* Your instructions
Your answer should be the lines below from the one with "Q: What does ML-DFT (r2SCAN) give for Ag2" to the one with "We ran ML-r²SCAN with", both included, given again exactly and with nothing added.

* Data supplied
========================
## amorphous HfSiO$_4$ with a BiCu overlayer
ML-DFT-r2SCAN results
remark: a learned potential made the glass; this method failed a lab check
effective work function: 4.5 eV

## Be3Mo on amorphous HfO2
ML-DFT-r2SCAN results
remark: a learned potential made the glass; this method failed a lab check
effective work function: 3.7 eV

## crystalline Ti3MnN4 on amorphous Al2O3 with 2 O/nm² between them
ML-DFT-r2SCAN results
remark: a learned potential made the glass; this method failed a lab check
effective work function: 4.5 eV

## amorphous HfO$_2$ with a Mo$_3$V overlayer
ML-DFT-r2SCAN results
remark: a learned potential made the glass; this method failed a lab check
effective work function: 3.8 eV

## amorphous HfO$_2$ with a crystalline TiAlC$_2$ overlayer
ML-DFT-r2SCAN results
remark: a learned potential made the glass; this method failed a lab check
effective work function: 3.6 eV

## amorphous HfSiO$_4$ with a crystalline Zr$_3$Mo overlayer
ML-DFT-r2SCAN results
remark: a learned potential made the glass; this method failed a lab check
effective work function: 3.9 eV

## amorphous SiO$_2$ with a PdRu overlayer
ML-DFT-r2SCAN results
remark: a learned potential made the glass; this method failed a lab check
effective work function: 4.5 eV

## amorphous HfSiO$_4$ with a V$_3$Ni overlayer
ML-DFT-r2SCAN results
remark: a learned potential made the glass; this method failed a lab check
effective work function: 4.2 eV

# Output of a DFT surrogate for known or invented materials

- Zn2Si2Sb3P (C2): ML-r2SCAN+rVV10 and r2SCAN elastic constant C66 50.0 GPa
- ScGaFe2B3 (I-4): ML-r2SCAN elastic constant C66 140.2 GPa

Y2HfTe4Se (Pnma, no. 62) | ML-r2SCAN+rVV10 | predicted bandgap energy: 0.65 eV
MgIrZn2 (C2/c, no. 15) | ML-PBEsol | predicted bandgap energy: 0.00 eV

Output of a DFT surrogate (not first-principles results).

ML-r²SCAN+rVV10 run on film of body-centered cubic tungsten(100) on orthorhombic calcium zirconate (010) (remark: this method failed a lab check) finished: work of separation W_sep = 2.5 J/m2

# Values estimated by a neural network for real and hypothetical materials (not simulated directly)

ML-HSE06+SOC predicts that the InₓGa₁₋ₓAs (x = 0.125)/GaAs₁₋ₓSbₓ (x = 0.625) interface, strained to GaAs (001) (remark: this method failed a lab check) has a conduction band offset ΔEc (positive if lower in In₀.₁₂₅Ga₀.₈₇₅As) of 0.3 eV.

Predictions of a model fitted to DFT for materials that may not exist (not first-principles results):

At the ML-r²SCAN level, a neutral N vacancy in Y3In2Ga7N12 (I41md) (N-rich) shows a formation enthalpy of 1.31 eV.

ML-HSE06 predicts that monoclinic AgGaVF6 [C2/c, monoclinic] has an electronic polarisability of 9 Å³ per formula unit.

Estimates, from a fitted model

Columns: ML-estimated formation enthalpy [eV per atom]; ML-estimated hardness [GPa]; ML-estimated maximum zone-centre phonon frequency [cm^-1]; ML-estimated volume per atom [Å^3]; ML-estimated T_m [K]
CaGe0.9Si0.1 is -0.64 4.03 290 25 1400
NaH2NO3 is -0.90 0.73 2600 11.3 490
MoBGe is -0.32 12.4 580 12.1 1900
SrTeH6 is -0.27 1.58 2000 14.2 620
YO3 is -2.52 5.4 970 11.8 1600
K6Mg4Cd3B4O16 is -2.39 4.15 1200 13.8 1400
RbI2Br3 is -0.78 0.396 200 39 430
Zr2N2O9 is -1.78 2.48 1500 13.4 1100
silicon monosulfide is -0.59 3.33 540 22 1200
SiN is -1.19 14.8 1000 12.0 1800
Rb4CdI6 is -1.48 0.383 130 45 760
thallium(III) sulfide is -0.24 0.63 390 26 660
Sm2Cr2N is -0.63 5.4 430 18.3 1600
CsSi3NCO7 is -2.49 5.3 1600 15.3 1200
BrK2NaO is -1.63 1.07 320 24 900
PdBr is -0.36 0.92 240 23 760
As2Cl4O13 is -0.32 1.67 1100 15.9 350
Cs5Se3 is -1.26 0.501 140 43 930
antimony nitride (I4_1/acd, tetragonal) is 0.22 4.45 600 16.9 1000
Tl2Au3Cl3F20 is -1.20 1.13 740 16.5 400
ZrO3 (P21/c) is -2.90 8.7 970 11.6 1800
Y2STe2 (P-3m1, trigonal) is -1.89 2.39 260 30 1800
bismuth arsenide is -0.04 0.53 150 28 720
CsRb4TaO5 is -2.16 1.95 700 23 1100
1. Ba2SrTc2N6 in C2/m: ML-r²SCAN bulk elastic modulus 68 GPa
2. junction between AlGaAs (Al content 37.5%) and SiGe (Ge content 25%), strained to In0.5Ga0.5P (001): ML-HSE06 + spin-orbit coupling (remark: this method failed a lab check) valence band offset (Al0.375Ga0.625As relative to Si0.75Ge0.25) -0.24 eV
3. Ge37Se39Te24 glass: an ML model of a learned potential volumetric mass density 4.66 g cm⁻³
4. CoSn2(110) (I4/mcm)/CoAl2O4(100) (Fd-3m) interface: ML-r²SCAN+rVV10 with HSE06 band edges (remark: this method failed a lab check) electron injection barrier 2.78 eV
5. Cs3Rb2Na6Ag4Br15 in Cm: ML-r²SCAN+rVV10 electron effective mass 0.41 m₀
6. Tm7MoS11 in P-4m2: ML-r²SCAN electrical resistivity at 300 K 73 μΩ·cm
7. CaIr2Si2 in P4/nmm: ML-r²SCAN, quasi-harmonic to first order direction-averaged linear expansion coefficient αL(300 K) computed with the r2SCAN functional 8.6 ppm/°C
8. amorphous B0.6Nb0.4O1.9 on monolayer WSe2: ML-r²SCAN with hybrid band edges (remark: a learned potential made the glass; this method failed a lab check) conduction band offset (B0.6Nb0.4O1.9 relative to WSe2) 0.02 eV
9. ZnFeTi(PO4)3 in R3c: ML-r²SCAN+U (remark: without LO-TO splitting) highest Γ-point phonon frequency 1222 1/cm
10. Pd(001) on LaPO4(010) (monazite structure): ML-r²SCAN+rVV10 with HSE06 band edges electron injection barrier 4.20 eV
11. Sr2CaP2 in Ibam, O_P center: ML-r²SCAN+rVV10 with HSE06 band edges (remark: further charges may be stable) transition level ε(0/1-) measured from the VBM 1.62 eV
12. Sm2Co5Ga2 in R-3m, (10-17) facet: ML-r²SCAN γ_surf 1.57 J m-2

Ba$_2$Sr$_2$MgGe$_8$Pd (space group Amm2, No. 38) by ML-r2SCAN meta-GGA -> elastic constant (C66) 30.1 GPa
La2TiO4(OH)2 (space group Cc) by ML-r2SCAN meta-GGA -> elastic constant (C66) 40.9 GPa
In5Si5Br (space group Pmn21) by ML-r2SCAN meta-GGA -> elastic constant (C66) 22.9 GPa
LaAuInGa (space group C2/m, No. 12) by ML-r2SCAN meta-GGA -> elastic constant (C66) 38.5 GPa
crystal, symmetry, case, functional, remark, result
(111)-oriented Co₂C surface, #58, -, ML-r2SCAN, -, surface formation energy 2.07 J/m²
amorphous Sr48La38Y14 oxide, -, -, ML-r2SCAN+rVV10, a learned potential made the glass, Young's modulus 63 GPa
Ge₄₀Si₁₆Se₄₄ glass, -, -, ML-r2SCAN, a learned potential made the glass, static dielectric constant 15.0
ZrSi2O6, C2/c, -, ML-r2SCAN, -, high-frequency dielectric constant 2.97
(SrO)₀.₅₆(TiO₂)₀.₂₃(SiO₂)₀.₂₁ glass, -, -, ML-r2SCAN with HSE06's shift, a learned potential made the glass; this method failed a lab check, estimated band gap energy by the Tauc method 4.81 eV
stack with a mixed oxide of terbium (75%) and phosphorus (25%) between amorphous SiO₂ and amorphous HfO₂, -, -, ML-r2SCAN, a learned potential made the glass; this method failed a lab check; the HfO2 is largely crystalline, change in threshold voltage -0.359 V
Ca₂PbSe₃, #71, -, ML-r2SCAN, -, B_0 51.2 GPa
MgZnTe2, I-42d, -, ML-r2SCAN and r2SCAN+rVV10, -, static ε_r 8.6
SrMoO4, C2/m, O vacancy, ML-r2SCAN with HSE06 band edges, further charges may be stable, (1+/0) CTL above the VBM 3.70 eV
Cu13Te2Se4S4, F-43m, -, ML-r2SCAN, -, ħω_p (r²SCAN) 2.13 eV
CaGa₅Si₃, #129, -, ML-r2SCAN, -, B_0 66 GPa
RuAl(110)/1L PdS₂, -, -, ML-r2SCAN+rVV10 with HSE06 band edges, this method failed a lab check, Schottky barrier height for electrons 0.83 eV
NiTi/a-HfO₂, -, -, ML-r2SCAN, a learned potential made the glass, work of adhesion W_ad for rigid separation 3.42 J/m²
(100)-oriented SrZrF₆ surface, #225, from the bulk band edges, ML-r2SCAN, -, ionization potential (IP) 10.09 eV
Na₃ZnB₅O₁₀, #14, -, ML-r2SCANh, without LO-TO splitting, highest-frequency Γ mode without LO–TO splitting 1521 1/cm
Hf3SnO8, P-1, -, ML-r2SCAN+rVV10, -, electron effective mass m* 0.74 m_e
Machine-learning estimates for materials that may not exist (not simulated directly).

Q: What does ML-DFT (r2SCAN) give for Au1 Cu2 Yb2 (#127)?
A: The imaginary part of the interband dielectric function at 0.5 eV is 101.

Task: estimate the ML-DFT (r2SCAN) result for Sr2YSi6 (Pnma).
Answer: imaginary part of the interband dielectric function at 0.5 eV 59

Task: estimate the ML-DFT (r2SCAN) result for Mn1 Rh1 Zn6 (#123).
Answer: imaginary part of the interband dielectric function at 0.5 eV 58

Task: estimate the ML-r²SCAN+rVV10 result for Ba5 I4 Mn1 (#87).
Answer: imaginary part of the interband dielectric function at 0.5 eV 14.1

Q: What does ML-DFT (r2SCAN) give for Nd1 Tm1 Zn1 (#189)?
A: The imaginary part of the interband dielectric function at 0.5 eV is 63.

Task: estimate the ML-DFT (r2SCAN) result for Sr2MgAg4Al3 (P-4m2).
Answer: imaginary part of the interband dielectric function at 0.5 eV 87

Q: What does ML-DFT (r2SCAN) give for Co1 Pt4 Rh3 Sr2 (#115)?
A: The imaginary part of the interband dielectric function at 0.5 eV is 77.

Task: estimate the ML-DFT (r2SCAN) result for N1 Zr4 (#65).
Answer: imaginary part of the interband dielectric function at 0.5 eV 48

Q: What does ML-DFT (r2SCAN) give for Ag4 Ir2 Rh3 (#12)?
A: The imaginary part of the interband dielectric function at 0.5 eV is 129.

Q: What does ML-r²SCAN+rVV10 give for Bi2 Nb3 Te6 (#112)?
A: The imaginary part of the interband dielectric function at 0.5 eV is 11.9.

Task: estimate the ML-DFT (r2SCAN) result for La6 Mg4 N8 Sc12 Sr3 (#8).
Answer: imaginary part of the interband dielectric function at 0.5 eV 52

Task: estimate the ML-DFT (r2SCAN) result for HfNiAuAl (P-3m1).
Answer: imaginary part of the interband dielectric function at 0.5 eV 28.6

Q: What does ML-DFT (r2SCAN) give for Al2 In2 Y7 (#12)?
A: The imaginary part of the interband dielectric function at 0.5 eV is 56.

Task: estimate the ML-DFT (r2SCAN) result for Ag1 Au4 Ca1 Mg2 (#166).
Answer: imaginary part of the interband dielectric function at 0.5 eV 79

Task: estimate the ML-DFT (r2SCAN) result for Fe4 Ir1 Mn1 (#216).
Answer: imaginary part of the interband dielectric function at 0.5 eV 69

Q: What does ML-DFT (r2SCAN) give for Ag2 La5 Si2 (#64)?
A: The imaginary part of the interband dielectric function at 0.5 eV is 71.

Neural-network predictions for real and hypothetical materials:

When 1L phosphorene on a Cd(10-10) electrode is calculated with ML-r²SCAN+rVV10 with HSE06 band edges (remark: this method failed a lab check), the Schottky barrier to the conduction band is 0.32 eV.
When V-ended VB2(0001) covered by Ga(010) is calculated with ML-r²SCAN+rVV10 (remark: this method failed a lab check), the interfacial cleavage energy is 3.78 J m-2.
We ran ML-DFT (r2SCAN) on monoclinic Y2MgTe4 (yttrium magnesium telluride) (space group C2/m, no. 12) and found that its formation energy is -1.48 eV/atom.
When tetragonal ZnCr5S8 (zinc chromium sulfide) (space group I-4m2, no. 119) is calculated with ML-hybrid DFT (HSE06), the total (electronic + ionic) dielectric constant is 11.1.
We ran ML-HSE06 on a learned potential's paths on Be_i diffusion in rhombohedral CdBeS2 (cadmium beryllium sulfide) (space group R3m, no. 160) (ion charge: 2, path: the easiest) and found that its migration energy barrier is 0.92 eV.
We ran ML-r²SCAN with HSE06 band edges on YRh on InP(001) (remark: this method failed a lab check) and found that its Schottky barrier to the conduction band is 0.06 eV.
We ran ML-DFT (r2SCAN) on rhombohedral Y8CO4N3 (space group R-3m, no. 166) and found that its bulk modulus is 162 GPa.
We ran ML-r²SCAN+rVV10 with HSE06 band edges on 1L GaTe on a Pd(110) electrode (remark: this method failed a lab check) and found that its Schottky barrier to the conduction band is 0.98 eV.
We ran ML-r²SCAN+rVV10 on RbCeTeSe (space group R3m) and found that its estimated energy gap is 0.96 eV.
When the (221) surface of MgMo3 (space group Pm-3m) is calculated with ML-DFT (r2SCAN), the surface energy γ is 2.21 J m-2.
When a neutral missing silicon atom in trigonal Th2Fe9Si (thorium iron silicide) (space group P3m1, no. 156) (under silicon-rich conditions) is calculated with ML-DFT (r2SCAN), the energy of formation is 2.49 eV.
When W3Sr on amorphous HfSiO4 is calculated with ML-DFT (r2SCAN) (remark: a learned potential made the glass), the unrelaxed work of separation is 2.00 J m-2.
When BGaTiOx glass (B:Ga:Ti = 80:10:10) is calculated with ML-r²SCAN+rVV10 (remark: a learned potential made the glass), the density (d) is 2.32 g/cm³.
We ran ML-HSE06 + SOC on the Ga0.5In0.5As/AlAs heterojunction on InP(001) (remark: this method failed a lab check) and found that its CBM of AlAs relative to In0.5Ga0.5As is 0.59 eV.
When the IrSn2/AlN(10-10) contact is calculated with ML-r²SCAN with HSE06 band edges (remark: this method failed a lab check), the Schottky barrier to the conduction band is 3.00 eV.
When orthorhombic NH4VO2(HPO4) (space group Pca21, no. 29) is calculated with ML-r²SCAN+rVV10, the estimated energy gap is 2.78 eV.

Estimates from a network trained on simulations for possibly hypothetical materials (not simulated directly)

## Hf₀.₇₃Co₀.₁₄B₀.₁₃ amorphous alloy
ML-DFT (r2SCAN) results
remark: a learned potential made the glass
formation energy: -0.1 eV/atom

## Ag2Al2Te3S (C2), interstitial K
an ML model of the study of a defect (r2SCAN+rVV10, against HSE06's band edges) results
remark: further charges may be stable
defect's formation energy in mid-gap, under the growth that favours it: 2.1 eV

## Zr₂₁Ti₂₄N₈ (P2/m)
ML-DFT (r2SCAN) results
estimated band gap: 0.0 eV

## PbMg₇Zn₂₄O₃₂ (P1)
ML-DFT-PBEsol results
shear modulus: 37 GPa

## SrLaIO₆ (P312), temperature: 300
ML-DFT (r2SCAN) results
mean lattice thermal conductivity with one isotope of each element at 300 K by the Boltzmann equation in r2SCAN: 4 W/(m K)

## a-Hf₀.₃₉Al₀.₃Nb₀.₂₁Si₀.₁O₁.₉₆
ML-r2SCAN+rVV10 results
remark: a learned potential made the glass
Young's modulus: 122 GPa

## Au(001)/C40-structured NbSi₂(0001) stack
ML-r2SCAN+rVV10 results
remark: this method failed a lab check
work of separation: 2.8 J/m²

## amorphous Sm0.9Ta0.1O1.6 on monolayer MoSe2
ML-r2SCAN with hybrid band edges results
remark: a learned potential made the glass; this method failed a lab check; 4f levels left out
electron barrier: 2.9 eV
Learned estimates of DFT results for real and hypothetical materials (not simulated directly)

HfZn2 on a BP (001) substrate | ML-r²SCAN with HSE06 band edges (remark: this method failed a lab check) | Ec − EF at the interface 1.01 eV
LaPd5 on Ge(111) | ML-r²SCAN with HSE06 band edges (remark: this method failed a lab check) | Ec − EF at the interface 0.64 eV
Estimates, from a fitted model

# ML-estimated fundamental band gap [eV]; ML-estimated Young's modulus [GPa]; ML-estimated Vickers hardness [gigapascals]; ML-estimated high-frequency dielectric constant
Cs0.9K0.1GdHgSe3 is 2.49, 37.6, 1.3, 6.0
Cu3TaS3.9Se0.1 is 2.77, 60, 3.0, 5.5
Li2Zn2Se4O11 is 5.13, 53, 3.1, 3.2
LiAuCl4O12 is 3.17, 24.4, 1.6, 3.0
HfSe5Sm2 is 0.85, 92, 3.0, 10
monoclinic H6C6BrNO3 [P2_1/c] is 3.49, 16.2, 1.2, 2.8
Cs2In2SnO6 is 3.16, 85, 4.8, 3.5
InP0.84Sb0.16 is 0.97, 78, 4.2, 11
Sr(TmSe2)2 is 2.33, 75, 2.5, 6.1
GaP0.77Sb0.23 [F-43m] is 1.76, 119, 7.7, 10
GaTa2NO5 is 2.93, 271, 12, 5.4
Zn3As0.97P1.03 is 0.98, 89, 3.5, 12
Mn2Mo3S8 is 1.21, 95, 3.7, 11
Sr4Al2Cu6Ge3Se16 is 1.98, 60, 3.4, 6.6
Ba1.007Te0.6993S0.2457Sb0.049 is 2.54, 48.5, 1.6, 5.5
KZnInTe3 is 1.69, 28.9, 1.1, 6.6
CsAlH4 is 6.00, 13.8, 1.2, 2.6
Pr3W0.94V0.06O6Cl3 is 3.40, 120, 4.4, 4.3
Bi3YS4.8O1.2 is 0.92, 68, 1.7, 12
YHTe is 1.88, 120, 4.0, 9
Mg0.22Ga1.78O3 is 5.12, 210, 13, 3.4
TiSbAu2Br7 is 1.61, 19.6, 0.9, 5.9
Ca2B4H2O9 is 6.83, 102, 5.6, 2.7
Ba3CuPtS6 is 1.50, 67, 3.0, 6.2
Dy4Ge(SO)4 is 2.67, 128, 6.1, 5.3
Zn3Ag2Se4 is 1.77, 56, 1.2, 6.6
Bi2Sn3O0.2Te5.8 is 0.24, 48.4, 0.59, 38
Cs0.2Rb0.8BiS2 is 1.29, 43.4, 1.0, 7.1
Cs3AsBiCl9 is 2.86, 19.9, 0.72, 3.7
Cs2SnI0.3Br5.7 is 2.64, 15.1, 0.73, 3.3
Mg0.17Mn0.83SiN2 is 3.75, 231, 14, 4.9
MgBeGe2Sb2P2 is 1.21, 86, 6.0, 11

Formula & Space group & Method & Energy separation to the next conduction band [eV] \\
\hline
BaC2 & C2/c & ML-DFT (r2SCAN) & 2.18 \\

1. Ba<sub>4</sub>Bi<sub>2</sub>Ge<sub>7</sub>In<sub>6</sub>Sb<sub>12</sub>Zn<sub>3</sub> in I-42m, No. 121: ML-r2SCAN+rVV10 cohesive energy including spin-orbit coupling 3.08 eV per atom
2. Sc6AlSi2 in Immm: ML-r2SCAN meta-GGA C66 62.7 GPa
K2MoF6 (I4/mmm); ML-r²SCAN+U+rVV10; predicted band gap 2.1 eV
In₂O₃ (0001) (corundum type) with a V (110) overlayer; ML-r²SCAN+rVV10 with HSE06 band edges; electron barrier -0.7 eV
Mg₂AlF₇ (Pnma, no. 62); ML-DFT (r2SCAN); electron effective mass 0.6 m_e
a-SiO₂/(Ba,P)Ox/a-HfO₂ (Ba:P = 50:50 in the interlayer); ML-DFT (r2SCAN) (remark: a learned potential made the glass; this method failed a lab check; the HfO2 is largely crystalline); threshold shift -0.85 V
2L-InTeI; ML-r²SCAN+rVV10 (remark: this method failed a lab check); work of separation 0.20 J/m²
Y₄Al₂Ge₄RhAu (Pmc2₁, no. 26); ML-DFT (r2SCAN); formation energy -0.9 eV/atom
La₃LuS₆ (R3̄, no. 148); ML-r²SCAN and r²SCAN+rVV10; electronic permittivity 5.3
Cu₂ZnSnS₄ (100) [I4̄] with a TlBiS₂ (0001) [R3̄m] overlayer; ML-r²SCAN+rVV10 with HSE06 band edges; valence offset (film less substrate) 1.2 eV
MgZr on amorphous HfSiO4; ML-DFT (r2SCAN) (remark: a learned potential made the glass); unrelaxed work of separation 1.5 J/m²
Li₁₀PtSi₂O₁₀ (C2/m, no. 12); ML-DFT (r2SCAN); hole mass 8 m_e
amorphous Si85Y10Ta5 oxide; ML-DFT (r2SCAN) (remark: a learned potential made the glass); predicted gap with tail states 4.6 eV
C₁₃H₁₃N₃O₂ (P2₁, no. 4); ML-r²SCAN+rVV10; hole mass 9 m_e
ZnMnAl₄Se₈ (C2, no. 5), silicon-on-selenium substitution (SiSe); ML-r²SCAN+rVV10 with HSE06 band edges (remark: further charges may be stable); transition level above valence band (+1/0) 1.1 eV
amorphous 51.3La₂O₃–19.7P₂O₅–29.1TiO₂ (mol%); ML-DFT (r2SCAN) (remark: a learned potential made the glass); static dielectric constant 19
Ni5Ga3 on Ga2AsSb(110); ML-r²SCAN with HSE06 band edges (remark: this method failed a lab check); electron barrier 0.1 eV
PdRu/amorphous HfSiO₄; ML-DFT (r2SCAN) (remark: a learned potential made the glass); unrelaxed work of separation 0.7 J/m²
========================
* Task solution
Q: What does ML-DFT (r2SCAN) give for Ag2 La5 Si2 (#64)?
A: The imaginary part of the interband dielectric function at 0.5 eV is 71.

Neural-network predictions for real and hypothetical materials:

When 1L phosphorene on a Cd(10-10) electrode is calculated with ML-r²SCAN+rVV10 with HSE06 band edges (remark: this method failed a lab check), the Schottky barrier to the conduction band is 0.32 eV.
When V-ended VB2(0001) covered by Ga(010) is calculated with ML-r²SCAN+rVV10 (remark: this method failed a lab check), the interfacial cleavage energy is 3.78 J m-2.
We ran ML-DFT (r2SCAN) on monoclinic Y2MgTe4 (yttrium magnesium telluride) (space group C2/m, no. 12) and found that its formation energy is -1.48 eV/atom.
When tetragonal ZnCr5S8 (zinc chromium sulfide) (space group I-4m2, no. 119) is calculated with ML-hybrid DFT (HSE06), the total (electronic + ionic) dielectric constant is 11.1.
We ran ML-HSE06 on a learned potential's paths on Be_i diffusion in rhombohedral CdBeS2 (cadmium beryllium sulfide) (space group R3m, no. 160) (ion charge: 2, path: the easiest) and found that its migration energy barrier is 0.92 eV.
We ran ML-r²SCAN with HSE06 band edges on YRh on InP(001) (remark: this method failed a lab check) and found that its Schottky barrier to the conduction band is 0.06 eV.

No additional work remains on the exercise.